Your objective — Restate each entry below without changing a word.

(Dataset entries)
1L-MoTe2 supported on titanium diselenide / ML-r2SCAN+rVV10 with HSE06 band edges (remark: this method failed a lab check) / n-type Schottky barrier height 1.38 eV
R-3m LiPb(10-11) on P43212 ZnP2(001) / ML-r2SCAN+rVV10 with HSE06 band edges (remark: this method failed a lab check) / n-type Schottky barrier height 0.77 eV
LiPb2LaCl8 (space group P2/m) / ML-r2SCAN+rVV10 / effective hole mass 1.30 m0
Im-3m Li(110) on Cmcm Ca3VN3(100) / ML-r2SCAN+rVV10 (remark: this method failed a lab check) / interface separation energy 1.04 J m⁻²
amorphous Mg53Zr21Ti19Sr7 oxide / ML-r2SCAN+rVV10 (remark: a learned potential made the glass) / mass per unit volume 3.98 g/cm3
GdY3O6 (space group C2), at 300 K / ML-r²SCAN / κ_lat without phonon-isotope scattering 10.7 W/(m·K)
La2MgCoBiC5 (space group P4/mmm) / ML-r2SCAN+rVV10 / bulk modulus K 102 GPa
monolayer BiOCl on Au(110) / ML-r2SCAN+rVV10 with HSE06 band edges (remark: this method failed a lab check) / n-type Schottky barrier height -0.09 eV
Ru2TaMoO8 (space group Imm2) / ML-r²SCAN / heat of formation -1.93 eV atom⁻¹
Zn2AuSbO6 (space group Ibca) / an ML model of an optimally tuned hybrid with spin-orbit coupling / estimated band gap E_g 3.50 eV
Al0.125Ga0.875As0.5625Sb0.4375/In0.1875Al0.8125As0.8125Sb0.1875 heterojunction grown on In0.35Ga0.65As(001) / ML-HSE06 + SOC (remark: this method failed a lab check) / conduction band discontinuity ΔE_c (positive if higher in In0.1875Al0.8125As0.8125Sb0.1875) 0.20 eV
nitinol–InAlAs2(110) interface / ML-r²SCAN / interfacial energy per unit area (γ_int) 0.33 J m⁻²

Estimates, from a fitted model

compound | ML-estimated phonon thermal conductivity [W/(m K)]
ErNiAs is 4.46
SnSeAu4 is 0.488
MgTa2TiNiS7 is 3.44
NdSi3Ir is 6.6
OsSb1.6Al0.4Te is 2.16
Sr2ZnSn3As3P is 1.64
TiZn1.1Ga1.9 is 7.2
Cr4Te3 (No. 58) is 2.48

Result —
1L-MoTe2 supported on titanium diselenide / ML-r2SCAN+rVV10 with HSE06 band edges (remark: this method failed a lab check) / n-type Schottky barrier height 1.38 eV
R-3m LiPb(10-11) on P43212 ZnP2(001) / ML-r2SCAN+rVV10 with HSE06 band edges (remark: this method failed a lab check) / n-type Schottky barrier height 0.77 eV
LiPb2LaCl8 (space group P2/m) / ML-r2SCAN+rVV10 / effective hole mass 1.30 m0
Im-3m Li(110) on Cmcm Ca3VN3(100) / ML-r2SCAN+rVV10 (remark: this method failed a lab check) / interface separation energy 1.04 J m⁻²
amorphous Mg53Zr21Ti19Sr7 oxide / ML-r2SCAN+rVV10 (remark: a learned potential made the glass) / mass per unit volume 3.98 g/cm3
GdY3O6 (space group C2), at 300 K / ML-r²SCAN / κ_lat without phonon-isotope scattering 10.7 W/(m·K)
La2MgCoBiC5 (space group P4/mmm) / ML-r2SCAN+rVV10 / bulk modulus K 102 GPa
monolayer BiOCl on Au(110) / ML-r2SCAN+rVV10 with HSE06 band edges (remark: this method failed a lab check) / n-type Schottky barrier height -0.09 eV
Ru2TaMoO8 (space group Imm2) / ML-r²SCAN / heat of formation -1.93 eV atom⁻¹
Zn2AuSbO6 (space group Ibca) / an ML model of an optimally tuned hybrid with spin-orbit coupling / estimated band gap E_g 3.50 eV
Al0.125Ga0.875As0.5625Sb0.4375/In0.1875Al0.8125As0.8125Sb0.1875 heterojunction grown on In0.35Ga0.65As(001) / ML-HSE06 + SOC (remark: this method failed a lab check) / conduction band discontinuity ΔE_c (positive if higher in In0.1875Al0.8125As0.8125Sb0.1875) 0.20 eV
nitinol–InAlAs2(110) interface / ML-r²SCAN / interfacial energy per unit area (γ_int) 0.33 J m⁻²

Estimates, from a fitted model

compound | ML-estimated phonon thermal conductivity [W/(m K)]
ErNiAs is 4.46
SnSeAu4 is 0.488
MgTa2TiNiS7 is 3.44
NdSi3Ir is 6.6
OsSb1.6Al0.4Te is 2.16
Sr2ZnSn3As3P is 1.64
TiZn1.1Ga1.9 is 7.2
Cr4Te3 (No. 58) is 2.48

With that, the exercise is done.